Your answer must hold only the lines below from the line containing "vacuum -3.66 eV |" through the line containing "ε(0/+2) 1.98 eV |", each reproduced exactly.
──────── Records supplied ────────
First-principles data

| compound | space group | case | theory | remark | result |
|---|---|---|---|---|---|
| AlSb | F-43m | interstitial Mo | HSE06 | a lower state may be missing; spin-orbit coupling matters here, and is left out; less sure for a partly filled d or f shell; this method missed its lab check | ε(0/+1) − Ev 0.53 eV; Ec − ε(0/+1) 1.23 eV |
| gallium arsenide (GaAs) | - | F_As center, ground-state structure at each charge state q | DD-r2SCAN | - | ε(0/+2) − Ev 0.48 eV; pressure dependence of the (+2/0) level above EV, d(ET − EV)/dP -66 meV/GPa; pressure coefficient of EC − ε(+2/0) 180 meV/GPa |
| interstitial N inside the layer in free-standing monolayer 2H-MoTe2 | - | - | HSE06 | the defect holds the carrier little better than the perfect sheet does; the same atoms are lower as another defect; a charge is only barely stable; such values missed their lab check | ε(-1/0) − Ev 1.55 eV; Ec − ε(-1/0) 0.02 eV; (0/-1) transition level referenced to vacuum -3.66 eV |
| aluminum nitride (AlN) | - | V_N center, μ_tot(q = -1) = 0 μB, μ_tot(q = -2) = 1 μB | DD-r2SCAN | the spin is unsure | ε(-2/-1) − Ev 5.77 eV; Ec − ε(-2/-1) 0.88 eV |
| N on O's site in amorphous InGaZnO4 of low density (5.53 g/cm³) | - | at an O site originally bonded to Ga at 1.81 Å, Ga at 1.90 Å, In at 2.14 Å | r2SCAN | a learned potential made the glass; not checked against measurements, and a related check on crystals missed; one site in one model | ε(-1/+1) − Ev 0.55 eV |
| H_ad on free-standing ML MoSi2N4 | - | - | r2SCAN+rVV10 + SOC | such values missed their lab check | ε(-1/+1) − Ev 1.01 eV; Ec − ε(-1/+1) 0.89 eV; (+1/-1) transition level referenced to vacuum -4.46 eV |
| cubic diamond (C) | - | F_C center | HSE06 | the host's gap may be too narrow | ε(0/+1) − Ev 1.18 eV; Ec − ε(0/+1) 4.11 eV; ε(-1/0) − Ev 3.50 eV; Ec − ε(-1/0) 1.80 eV |
| gallium nitride (GaN) | - | Sb_N center, ground-state structure at each charge state q | HSE06 | not checked against measurements | ε(0/+1) − Ev 1.01 eV; pressure dependence of the (+1/0) level above EV, d(ET − EV)/dP 4 meV/GPa; pressure coefficient of EC − ε(+1/0) 34 meV/GPa |
| tetragonal PbTiO3 | P4mm | Ge on Pb's site | HSE06 | the host's gap is unsure | ε(0/+2) − Ev 1.16 eV; Ec − ε(0/+2) 1.98 eV |
| α-quartz SiO2 | - | (H_i + F_i) complex, ground-state structure at each charge state q | r2SCAN | the pair may not be bound; not checked against measurements | ε(-2/0) − Ev 5.57 eV; pressure dependence of the (0/-2) level above EV, d(ET − EV)/dP -14 meV/GPa; pressure coefficient of EC − ε(0/-2) 107 meV/GPa |
| diamond cubic Si | Fd-3m | interstitial C next to interstitial O, net spin 1 μB at charge +1 and 0 μB at charge 0 | HISS | this method missed its lab check | ε(0/+1) − Ev 0.58 eV; Ec − ε(0/+1) 0.85 eV |
| substitutional N at the O site in a-InGaZnO with In:Ga:Zn = 1:1:4 | - | in place of an O atom that was bonded to four Zn atoms at 1.94, 1.99, 2.01 and 2.02 Å | HSE06 | a learned potential made the glass; not checked against measurements, and a related check on crystals missed; one site in one model; may include the glass's own relaxation; includes a lasting rearrangement of the glass | ε(-1/+1) − Ev 1.66 eV |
────────
Answer area:
| interstitial N inside the layer in free-standing monolayer 2H-MoTe2 | - | - | HSE06 | the defect holds the carrier little better than the perfect sheet does; the same atoms are lower as another defect; a charge is only barely stable; such values missed their lab check | ε(-1/0) − Ev 1.55 eV; Ec − ε(-1/0) 0.02 eV; (0/-1) transition level referenced to vacuum -3.66 eV |
| aluminum nitride (AlN) | - | V_N center, μ_tot(q = -1) = 0 μB, μ_tot(q = -2) = 1 μB | DD-r2SCAN | the spin is unsure | ε(-2/-1) − Ev 5.77 eV; Ec − ε(-2/-1) 0.88 eV |
| N on O's site in amorphous InGaZnO4 of low density (5.53 g/cm³) | - | at an O site originally bonded to Ga at 1.81 Å, Ga at 1.90 Å, In at 2.14 Å | r2SCAN | a learned potential made the glass; not checked against measurements, and a related check on crystals missed; one site in one model | ε(-1/+1) − Ev 0.55 eV |
| H_ad on free-standing ML MoSi2N4 | - | - | r2SCAN+rVV10 + SOC | such values missed their lab check | ε(-1/+1) − Ev 1.01 eV; Ec − ε(-1/+1) 0.89 eV; (+1/-1) transition level referenced to vacuum -4.46 eV |
| cubic diamond (C) | - | F_C center | HSE06 | the host's gap may be too narrow | ε(0/+1) − Ev 1.18 eV; Ec − ε(0/+1) 4.11 eV; ε(-1/0) − Ev 3.50 eV; Ec − ε(-1/0) 1.80 eV |
| gallium nitride (GaN) | - | Sb_N center, ground-state structure at each charge state q | HSE06 | not checked against measurements | ε(0/+1) − Ev 1.01 eV; pressure dependence of the (+1/0) level above EV, d(ET − EV)/dP 4 meV/GPa; pressure coefficient of EC − ε(+1/0) 34 meV/GPa |
| tetragonal PbTiO3 | P4mm | Ge on Pb's site | HSE06 | the host's gap is unsure | ε(0/+2) − Ev 1.16 eV; Ec − ε(0/+2) 1.98 eV |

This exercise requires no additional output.